TASK: Once the line holding "11. CoPtNiAl (R3m, rhombohedral): DFT-PBEsol" is found in the listing below, write it out and each later line exactly, up to and including the one holding "14. Fe₄Co₃Pd (I4/mmm, tetragonal): PET-OMat-S".

------ PROVIDED INFORMATION ------

1. Zr₂VC (P6₃/mmc, hexagonal): DFT-PBEsol (remark: without LO-TO splitting) highest zone-center phonon 544 cm⁻¹
2. LaYInGa (F4̄3m, cubic): MACE-MPA-0 (machine-learned potential) (remark: without LO-TO splitting) highest zone-center phonon 124 cm⁻¹
3. Al₆P₅Sb (C2, monoclinic): MACE-MPA-0+D3(BJ) (machine-learned potential) (remark: without LO-TO splitting) highest zone-center phonon 434 cm⁻¹
4. Nb7Fe6 (R-3m): DFT-PBEsol (remark: without LO-TO splitting) highest zone-center phonon 321 cm⁻¹
5. Ca₃Ag₃AsSb₂ (P6̄2m, hexagonal): PET-OMat-S (machine-learned potential) (remark: without LO-TO splitting) highest zone-center phonon 205 cm⁻¹
6. La₂Zn₂In (P4/mbm, tetragonal): DFT-PBEsol (remark: without LO-TO splitting) highest zone-center phonon 187 cm⁻¹
7. Mg₃MnO₄ (I4/mmm, tetragonal): DFT-PBEsol (remark: not the ground state; without LO-TO splitting) highest zone-center phonon 486 cm⁻¹
8. Y3Ag8 (C2/m): DFT-PBEsol (remark: without LO-TO splitting) highest zone-center phonon 182 cm⁻¹
9. AuCu₄ (I4/mmm, tetragonal): DFT-PBEsol (remark: without LO-TO splitting) highest zone-center phonon 244 cm⁻¹
10. Sr₂HfS₄ (Pbam, orthorhombic): DFT-PBEsol (remark: without LO-TO splitting) highest zone-center phonon 330 cm⁻¹
11. CoPtNiAl (R3m, rhombohedral): DFT-PBEsol (remark: without LO-TO splitting) highest zone-center phonon 358 cm⁻¹
12. PdAu₃In (Cmcm, orthorhombic): MACE-MPA-0 (machine-learned potential) (remark: without LO-TO splitting) highest zone-center phonon 138 cm⁻¹
13. Cs₂PbF₆ (P3̄m1, trigonal): DFT-PBEsol (remark: without LO-TO splitting) highest zone-center phonon 483 cm⁻¹
14. Fe₄Co₃Pd (I4/mmm, tetragonal): PET-OMat-S (machine-learned potential) (remark: without LO-TO splitting) highest zone-center phonon 271 cm⁻¹
15. RhPdAgIn (F4̄3m, cubic): DFT-PBEsol (remark: without LO-TO splitting) highest zone-center phonon 193 cm⁻¹
16. ordered W₀.₇₅Mo₀.₂₅N (Pmn2₁, orthorhombic): DFT-PBEsol (remark: without LO-TO splitting) highest zone-center phonon 586 cm⁻¹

------

EXPECTED OUTPUT:
11. CoPtNiAl (R3m, rhombohedral): DFT-PBEsol (remark: without LO-TO splitting) highest zone-center phonon 358 cm⁻¹
12. PdAu₃In (Cmcm, orthorhombic): MACE-MPA-0 (machine-learned potential) (remark: without LO-TO splitting) highest zone-center phonon 138 cm⁻¹
13. Cs₂PbF₆ (P3̄m1, trigonal): DFT-PBEsol (remark: without LO-TO splitting) highest zone-center phonon 483 cm⁻¹
14. Fe₄Co₃Pd (I4/mmm, tetragonal): PET-OMat-S (machine-learned potential) (remark: without LO-TO splitting) highest zone-center phonon 271 cm⁻¹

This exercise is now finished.